Work instruction:
The entries below contain a line with "is 5.6e+20 cm⁻³." and a line with "We ran r²SCAN + T-matrix and Boltzmann transport on the". Quote exactly those two lines and all lines between them.

Records for this task:
━━━━━━━━━━━━━━━━━━━━

When F on Si's site in diamond cubic Si (Fd-3m) (neutral, 1 unpaired electron, F relaxed off the site, like an interstitial beside a vacancy) is calculated with PBEsol (partly with r²SCAN force constants) + T-matrix and Boltzmann transport (remark: the same calculation in r2SCAN missed its lab check; leaves out scattering by the defect's spin or reorientation; rough, as its spin state depends on the k-points; rough, as an atom is too loosely held to be harmonic), the threshold defect concentration (lowering the lattice thermal conductivity at 300 K by 10%) is 8.6e+17 cm⁻³ and the threshold defect concentration (lowering the lattice thermal conductivity at 300 K by 50%) is 2.3e+19 cm⁻³.

When the P interstitial in 4H-carborundum (P6_3mc) (4H polytype, +3 charge state, free-carrier scattering neglected, directionally averaged) is calculated with HSE06 (partly with r²SCAN force constants) + T-matrix and Boltzmann transport (remark: the same calculation in r2SCAN missed its lab check on dopants that give free carriers; the defect's scattering is probably a little low; from a small supercell, whose images affect the defect strongly), the threshold defect concentration (lowering the lattice thermal conductivity at 300 K by 10%) is 7.5e+18 cm⁻³ and the threshold defect concentration (lowering the lattice thermal conductivity at 300 K by 50%) is 1.5e+20 cm⁻³.

We ran PBEsol (partly with r²SCAN force constants) + T-matrix and Boltzmann transport on C at the Si position in zinc blende Ge0.5Si0.5 (F-43m) (ordered model, charge q = 0) (remark: the same calculation in r2SCAN missed its lab check; the real, disordered material conducts heat much less well) and found that its threshold defect concentration (lowering the lattice thermal conductivity at 300 K by 10%) is 2e+19 cm⁻³ and its threshold defect concentration (lowering the lattice thermal conductivity at 300 K by 50%) is 4.1e+20 cm⁻³.

We ran HSE06 (partly with r²SCAN force constants) + T-matrix and Boltzmann transport on Si at the P position in cubic indium monophosphide (F-43m) (q = -1, without phonon-carrier scattering) (remark: the same calculation in r2SCAN missed its lab check on dopants that give free carriers; the defect's scattering is probably a little low; the change in the bonds probably reaches beyond the atoms calculated) and found that its threshold defect concentration (lowering the lattice thermal conductivity at 300 K by 10%) is 3.4e+19 cm⁻³ and its threshold defect concentration (lowering the lattice thermal conductivity at 300 K by 50%) is 5.6e+20 cm⁻³.

We ran r²SCAN + T-matrix and Boltzmann transport on the O interstitial in zinc blende gallium monoarsenide (q = -2, without phonon-carrier scattering) (remark: this method missed its lab check on dopants that give free carriers; the defect's scattering is probably a little low) and found that its threshold defect concentration (lowering the lattice thermal conductivity at 300 K by 10%) is 8.9e+18 cm⁻³ and its threshold defect concentration (lowering the lattice thermal conductivity at 300 K by 50%) is 1.2e+20 cm⁻³.

When a substitutional Na dopant in diamond (carbon) (defect charge +1, spin moment 2 μB, phonon-electron scattering not included) is calculated with PBEsol (partly with r²SCAN force constants) + T-matrix and Boltzmann transport (remark: the same calculation in r2SCAN missed its lab check on dopants that give free carriers; leaves out scattering by the defect's spin or reorientation; rough, as its spin state depends on the k-points; sensitive to a small gap between the defect's levels), the threshold defect concentration (lowering the lattice thermal conductivity at 300 K by 10%) is 1.4e+18 cm⁻³ and the threshold defect concentration (lowering the lattice thermal conductivity at 300 K by 50%) is 2.2e+19 cm⁻³.

We ran PBEsol (partly with r²SCAN force constants) + T-matrix and Boltzmann transport on Sn at the B position in c-boron monophosphide (q = +1, without phonon-carrier scattering) (remark: the same calculation in r2SCAN missed its lab check on dopants that give free carriers; from a small supercell, whose images affect the defect strongly) and found that its threshold defect concentration (lowering the lattice thermal conductivity at 300 K by 10%) is 1.1e+18 cm⁻³ and its threshold defect concentration (lowering the lattice thermal conductivity at 300 K by 50%) is 2.7e+19 cm⁻³.

When Li at the Ga position in rhombohedral IGZO (R3m) (ordered cell, q = -2, no phonon-electron scattering, isotropic average) is calculated with PBEsol (partly with r²SCAN force constants) + T-matrix and Boltzmann transport (remark: the same calculation in r2SCAN missed its lab check on dopants that give free carriers; the defect's scattering is probably a little low; the real, disordered material conducts heat much less well), the threshold defect concentration (lowering the lattice thermal conductivity at 300 K by 10%) is 6.2e+19 cm⁻³.

We ran HSE06 (partly with r²SCAN force constants) + T-matrix and Boltzmann transport on the O vacancy in monoclinic gallium sesquioxide (threefold-coordinated O site with two tetrahedral Ga neighbors, neutral charge state, directionally averaged) (remark: the same calculation in r2SCAN missed its lab check; a lower structure may have been missed; this charge state may not be the stable one) and found that its threshold defect concentration (lowering the lattice thermal conductivity at 300 K by 10%) is 1.1e+20 cm⁻³.

When P at the N position in hexagonal gallium mononitride (uncharged defects, mean over crystal directions) is calculated with PBEsol (partly with r²SCAN force constants) + T-matrix and Boltzmann transport (remark: the same calculation in r2SCAN missed its lab check), the threshold defect concentration (lowering the lattice thermal conductivity at 300 K by 10%) is 1.6e+19 cm⁻³ and the threshold defect concentration (lowering the lattice thermal conductivity at 300 K by 50%) is 2.9e+20 cm⁻³.

When Ca on Si's site in beta-Si3N4 (P63/m) (charge -2, no free-carrier scattering, averaged over directions) is calculated with r²SCAN + T-matrix and Boltzmann transport (remark: this method missed its lab check on dopants that give free carriers; the defect's scattering is probably a little low; this method makes the pure crystal's conductivity far too high; a defect's relative effect may be much too large), the threshold defect concentration (lowering the lattice thermal conductivity at 300 K by 10%) is 1.8e+18 cm⁻³ and the threshold defect concentration (lowering the lattice thermal conductivity at 300 K by 50%) is 2.5e+19 cm⁻³.

When O on N's site in BN (F-43m) (charge +1, no free-carrier scattering) is calculated with r²SCAN + T-matrix and Boltzmann transport (remark: this method missed its lab check on dopants that give free carriers; the defect's scattering is probably a little low), the threshold defect concentration (lowering the lattice thermal conductivity at 300 K by 10%) is 3.4e+19 cm⁻³ and the threshold defect concentration (lowering the lattice thermal conductivity at 300 K by 50%) is 7.1e+20 cm⁻³.

When As at the O position in alpha-aluminum(III) oxide (As shifted off its lattice site (interstitial-like, adjacent vacancy), net defect charge +5, no phonon scattering by carriers, direction-averaged) is calculated with PBEsol (partly with r²SCAN force constants) + T-matrix and Boltzmann transport (remark: the same calculation in r2SCAN missed its lab check on dopants that give free carriers; the defect's scattering is probably a little low; rough, as an atom is too loosely held to be harmonic), the threshold defect concentration (lowering the lattice thermal conductivity at 300 K by 10%) is 7.9e+18 cm⁻³ and the threshold defect concentration (lowering the lattice thermal conductivity at 300 K by 50%) is 1.1e+20 cm⁻³.

We ran r²SCAN + T-matrix and Boltzmann transport on C at the Al position in cubic aluminium arsenide (q = -1, without phonon-carrier scattering) (remark: this method missed its lab check on dopants that give free carriers; the defect's scattering is probably a little low) and found that its threshold defect concentration (lowering the lattice thermal conductivity at 300 K by 10%) is 4.6e+18 cm⁻³ and its threshold defect concentration (lowering the lattice thermal conductivity at 300 K by 50%) is 6e+19 cm⁻³.

We ran r²SCAN + T-matrix and Boltzmann transport on Mo at the In position in c-diindium trioxide (indium site of C2 point symmetry, charge q = +3, scattering from mobile carriers omitted) (remark: this method missed its lab check on dopants that give free carriers; the defect's scattering is probably a little low) and found that its threshold defect concentration (lowering the lattice thermal conductivity at 300 K by 10%) is 4.3e+19 cm⁻³ and its threshold defect concentration (lowering the lattice thermal conductivity at 300 K by 50%) is 8.4e+20 cm⁻³.

When As at the N position in w-aluminium nitride (uncharged defects, mean over crystal directions) is calculated with PBEsol (partly with r²SCAN force constants) + T-matrix and Boltzmann transport (remark: the same calculation in r2SCAN missed its lab check), the threshold defect concentration (lowering the lattice thermal conductivity at 300 K by 10%) is 2.7e+18 cm⁻³ and the threshold defect concentration (lowering the lattice thermal conductivity at 300 K by 50%) is 5.1e+19 cm⁻³.

We ran r²SCAN + T-matrix and Boltzmann transport on interstitial Cu in zinc-blende GaP (F-43m) (charge +1, no free-carrier scattering) (remark: this method missed its lab check on dopants that give free carriers; the defect's scattering is probably a little low; may not be converged in the phonon mesh) and found that its threshold defect concentration (lowering the lattice thermal conductivity at 300 K by 10%) is 7.1e+17 cm⁻³ and its threshold defect concentration (lowering the lattice thermal conductivity at 300 K by 50%) is 2.9e+19 cm⁻³.

When H on O's site in monoclinic HfO2 (P21/c) (threefold O site, charge -1, H relaxed off the site, no free-carrier scattering, averaged over directions) is calculated with PBEsol (partly with r²SCAN force constants) + T-matrix and Boltzmann transport (remark: the same calculation in r2SCAN missed its lab check on dopants that give free carriers; the defect's scattering is probably a little low; the change in the bonds probably reaches beyond the atoms calculated; the host's anharmonic force constants fit less well than usual; rough, as an atom is too loosely held to be harmonic), the threshold defect concentration (lowering the lattice thermal conductivity at 300 K by 10%) is 3.2e+19 cm⁻³ and the threshold defect concentration (lowering the lattice thermal conductivity at 300 K by 50%) is 5.3e+20 cm⁻³.

When Ge at the Mg position in periclase (magnesium monoxide) (neutral charge state) is calculated with r²SCAN + T-matrix and Boltzmann transport (remark: this method missed its lab check), the threshold defect concentration (lowering the lattice thermal conductivity at 300 K by 10%) is 2.9e+19 cm⁻³ and the threshold defect concentration (lowering the lattice thermal conductivity at 300 K by 50%) is 4.7e+20 cm⁻³.

We ran PBEsol (partly with r²SCAN force constants) + T-matrix and Boltzmann transport on Mg at the Zr position in monoclinic zirconium(IV) oxide (-2 charge state, excluding phonon scattering by free carriers, isotropic average) (remark: the same calculation in r2SCAN missed its lab check on dopants that give free carriers; the defect's scattering is probably a little low; the host's anharmonic force constants fit less well than usual) and found that its threshold defect concentration (lowering the lattice thermal conductivity at 300 K by 10%) is 6.6e+19 cm⁻³ and its threshold defect concentration (lowering the lattice thermal conductivity at 300 K by 50%) is 1e+21 cm⁻³.

When Pb on Ge's site in diamond-cubic Ge (Fd-3m) (neutral) is calculated with r²SCAN + T-matrix and Boltzmann transport (remark: this method missed its lab check), the threshold defect concentration (lowering the lattice thermal conductivity at 300 K by 10%) is 7.4e+18 cm⁻³ and the threshold defect concentration (lowering the lattice thermal conductivity at 300 K by 50%) is 1.8e+20 cm⁻³.

We ran r²SCAN + T-matrix and Boltzmann transport on Be at the Zn position in zincite (zinc monoxide) (uncharged defects, mean over crystal directions) (remark: this method missed its lab check) and found that its threshold defect concentration (lowering the lattice thermal conductivity at 300 K by 10%) is 4.3e+19 cm⁻³ and its threshold defect concentration (lowering the lattice thermal conductivity at 300 K by 50%) is 5.2e+20 cm⁻³.

When S at the O position in bromellite (beryllium monoxide) (uncharged defects, mean over crystal directions) is calculated with r²SCAN + T-matrix and Boltzmann transport (remark: this method missed its lab check), the threshold defect concentration (lowering the lattice thermal conductivity at 300 K by 10%) is 1.3e+19 cm⁻³ and the threshold defect concentration (lowering the lattice thermal conductivity at 300 K by 50%) is 1.7e+20 cm⁻³.

When B at the Sn position in tetragonal rutile tin(IV) oxide (B shifted off its lattice site (interstitial-like, adjacent vacancy), net defect charge -1, no phonon scattering by carriers, direction-averaged) is calculated with HSE06 (partly with r²SCAN force constants) + T-matrix and Boltzmann transport (remark: the same calculation in r2SCAN missed its lab check on dopants that give free carriers; the defect's scattering is probably a little low), the threshold defect concentration (lowering the lattice thermal conductivity at 300 K by 10%) is 1.1e+19 cm⁻³ and the threshold defect concentration (lowering the lattice thermal conductivity at 300 K by 50%) is 1.5e+20 cm⁻³.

━━━━━━━━━━━━━━━━━━━━

Exercise output:
We ran HSE06 (partly with r²SCAN force constants) + T-matrix and Boltzmann transport on Si at the P position in cubic indium monophosphide (F-43m) (q = -1, without phonon-carrier scattering) (remark: the same calculation in r2SCAN missed its lab check on dopants that give free carriers; the defect's scattering is probably a little low; the change in the bonds probably reaches beyond the atoms calculated) and found that its threshold defect concentration (lowering the lattice thermal conductivity at 300 K by 10%) is 3.4e+19 cm⁻³ and its threshold defect concentration (lowering the lattice thermal conductivity at 300 K by 50%) is 5.6e+20 cm⁻³.

We ran r²SCAN + T-matrix and Boltzmann transport on the O interstitial in zinc blende gallium monoarsenide (q = -2, without phonon-carrier scattering) (remark: this method missed its lab check on dopants that give free carriers; the defect's scattering is probably a little low) and found that its threshold defect concentration (lowering the lattice thermal conductivity at 300 K by 10%) is 8.9e+18 cm⁻³ and its threshold defect concentration (lowering the lattice thermal conductivity at 300 K by 50%) is 1.2e+20 cm⁻³.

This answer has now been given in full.